Exercise: Starting at the line with "Neural-network predictions for" and going on through the line with "When Cs₂AuPO₄ (#12)", reproduce each line in the records below exactly and nothing more.

Data to examine:
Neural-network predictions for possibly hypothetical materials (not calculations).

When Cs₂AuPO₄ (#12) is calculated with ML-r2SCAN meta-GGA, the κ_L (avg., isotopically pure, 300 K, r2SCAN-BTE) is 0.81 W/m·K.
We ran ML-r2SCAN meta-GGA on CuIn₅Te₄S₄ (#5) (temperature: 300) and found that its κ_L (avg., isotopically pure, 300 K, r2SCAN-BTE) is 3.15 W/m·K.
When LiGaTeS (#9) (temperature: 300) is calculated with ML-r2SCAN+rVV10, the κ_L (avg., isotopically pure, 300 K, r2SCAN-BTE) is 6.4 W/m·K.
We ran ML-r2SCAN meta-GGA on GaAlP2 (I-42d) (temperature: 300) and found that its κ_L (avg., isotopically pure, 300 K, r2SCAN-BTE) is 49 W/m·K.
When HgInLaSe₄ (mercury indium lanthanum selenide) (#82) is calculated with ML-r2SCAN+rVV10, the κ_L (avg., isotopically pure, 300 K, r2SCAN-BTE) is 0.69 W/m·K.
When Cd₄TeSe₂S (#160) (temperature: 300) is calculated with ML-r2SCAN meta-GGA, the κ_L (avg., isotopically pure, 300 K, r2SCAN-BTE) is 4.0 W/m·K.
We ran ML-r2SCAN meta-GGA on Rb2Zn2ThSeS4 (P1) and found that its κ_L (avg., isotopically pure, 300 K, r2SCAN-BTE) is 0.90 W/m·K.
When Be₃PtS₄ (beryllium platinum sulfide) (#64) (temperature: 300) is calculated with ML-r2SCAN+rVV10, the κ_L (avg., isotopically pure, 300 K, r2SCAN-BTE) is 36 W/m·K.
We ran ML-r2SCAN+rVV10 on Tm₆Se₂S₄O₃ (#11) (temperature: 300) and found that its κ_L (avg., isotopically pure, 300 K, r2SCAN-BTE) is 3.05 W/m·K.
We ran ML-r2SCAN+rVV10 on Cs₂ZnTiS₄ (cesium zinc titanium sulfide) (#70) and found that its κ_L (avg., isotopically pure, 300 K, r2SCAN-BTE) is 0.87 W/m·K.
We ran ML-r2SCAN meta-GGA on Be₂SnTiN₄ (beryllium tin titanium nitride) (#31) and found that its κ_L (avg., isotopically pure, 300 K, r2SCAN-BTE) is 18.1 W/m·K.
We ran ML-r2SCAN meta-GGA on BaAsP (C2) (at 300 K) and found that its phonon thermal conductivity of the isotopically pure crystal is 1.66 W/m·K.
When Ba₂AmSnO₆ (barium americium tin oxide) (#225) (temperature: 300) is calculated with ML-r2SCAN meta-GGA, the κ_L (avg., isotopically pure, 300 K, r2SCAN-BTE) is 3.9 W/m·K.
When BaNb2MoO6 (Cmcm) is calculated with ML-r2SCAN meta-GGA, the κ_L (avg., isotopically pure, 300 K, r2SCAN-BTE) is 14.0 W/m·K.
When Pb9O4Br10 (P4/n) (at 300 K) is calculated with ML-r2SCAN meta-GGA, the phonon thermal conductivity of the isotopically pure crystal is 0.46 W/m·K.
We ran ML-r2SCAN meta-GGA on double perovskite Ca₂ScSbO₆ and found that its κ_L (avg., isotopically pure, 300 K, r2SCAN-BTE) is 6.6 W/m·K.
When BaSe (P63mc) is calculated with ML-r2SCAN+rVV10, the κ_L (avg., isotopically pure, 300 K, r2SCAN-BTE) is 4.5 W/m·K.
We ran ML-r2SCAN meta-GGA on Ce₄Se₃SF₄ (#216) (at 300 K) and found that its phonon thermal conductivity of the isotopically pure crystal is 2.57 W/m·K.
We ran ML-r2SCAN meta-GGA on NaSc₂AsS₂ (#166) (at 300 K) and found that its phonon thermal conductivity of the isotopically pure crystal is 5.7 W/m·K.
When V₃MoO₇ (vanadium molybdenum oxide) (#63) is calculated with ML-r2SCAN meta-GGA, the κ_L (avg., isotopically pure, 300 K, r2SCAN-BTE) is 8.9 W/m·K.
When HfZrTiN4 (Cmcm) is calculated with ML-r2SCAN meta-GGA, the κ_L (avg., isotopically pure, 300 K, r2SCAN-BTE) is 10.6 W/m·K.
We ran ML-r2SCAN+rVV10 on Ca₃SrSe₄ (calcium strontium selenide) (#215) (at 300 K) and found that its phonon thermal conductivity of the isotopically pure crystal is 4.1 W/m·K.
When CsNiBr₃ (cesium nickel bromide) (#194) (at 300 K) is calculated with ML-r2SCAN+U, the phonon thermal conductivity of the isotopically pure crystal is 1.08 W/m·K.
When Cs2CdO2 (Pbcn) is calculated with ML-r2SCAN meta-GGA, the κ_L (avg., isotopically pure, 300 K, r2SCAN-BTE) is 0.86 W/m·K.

==

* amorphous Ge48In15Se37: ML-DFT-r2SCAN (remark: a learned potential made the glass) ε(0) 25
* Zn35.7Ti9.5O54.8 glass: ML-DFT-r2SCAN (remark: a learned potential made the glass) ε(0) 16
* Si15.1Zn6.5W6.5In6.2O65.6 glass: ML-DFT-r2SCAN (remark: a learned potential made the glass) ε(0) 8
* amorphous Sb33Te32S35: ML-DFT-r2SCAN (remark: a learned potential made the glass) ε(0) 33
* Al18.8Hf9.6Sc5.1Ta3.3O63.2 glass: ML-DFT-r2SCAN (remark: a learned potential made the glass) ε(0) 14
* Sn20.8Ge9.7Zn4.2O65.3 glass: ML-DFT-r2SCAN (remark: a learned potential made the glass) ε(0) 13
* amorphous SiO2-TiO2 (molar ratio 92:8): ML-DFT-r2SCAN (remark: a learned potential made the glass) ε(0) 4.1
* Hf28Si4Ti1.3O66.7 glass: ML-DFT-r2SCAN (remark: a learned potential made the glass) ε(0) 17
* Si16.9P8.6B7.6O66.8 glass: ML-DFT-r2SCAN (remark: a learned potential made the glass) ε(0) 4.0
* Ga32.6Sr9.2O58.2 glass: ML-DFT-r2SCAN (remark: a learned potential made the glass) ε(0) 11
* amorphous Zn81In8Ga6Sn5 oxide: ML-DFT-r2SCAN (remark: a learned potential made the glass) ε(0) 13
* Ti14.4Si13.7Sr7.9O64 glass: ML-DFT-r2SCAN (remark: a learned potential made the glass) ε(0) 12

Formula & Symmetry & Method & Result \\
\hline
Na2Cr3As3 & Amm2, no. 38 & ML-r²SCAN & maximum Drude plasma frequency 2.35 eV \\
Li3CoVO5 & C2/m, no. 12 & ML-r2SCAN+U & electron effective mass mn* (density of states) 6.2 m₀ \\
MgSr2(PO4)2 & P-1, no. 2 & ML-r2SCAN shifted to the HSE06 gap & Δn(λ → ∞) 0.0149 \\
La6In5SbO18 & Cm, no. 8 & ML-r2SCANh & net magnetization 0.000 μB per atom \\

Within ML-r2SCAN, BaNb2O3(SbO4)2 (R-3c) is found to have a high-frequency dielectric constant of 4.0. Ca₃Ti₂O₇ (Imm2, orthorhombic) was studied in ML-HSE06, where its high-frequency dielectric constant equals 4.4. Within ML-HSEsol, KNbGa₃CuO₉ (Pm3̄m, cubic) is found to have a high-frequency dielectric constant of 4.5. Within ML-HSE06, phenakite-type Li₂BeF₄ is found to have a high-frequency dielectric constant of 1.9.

Solution to the exercise:
Neural-network predictions for possibly hypothetical materials (not calculations).

When Cs₂AuPO₄ (#12) is calculated with ML-r2SCAN meta-GGA, the κ_L (avg., isotopically pure, 300 K, r2SCAN-BTE) is 0.81 W/m·K.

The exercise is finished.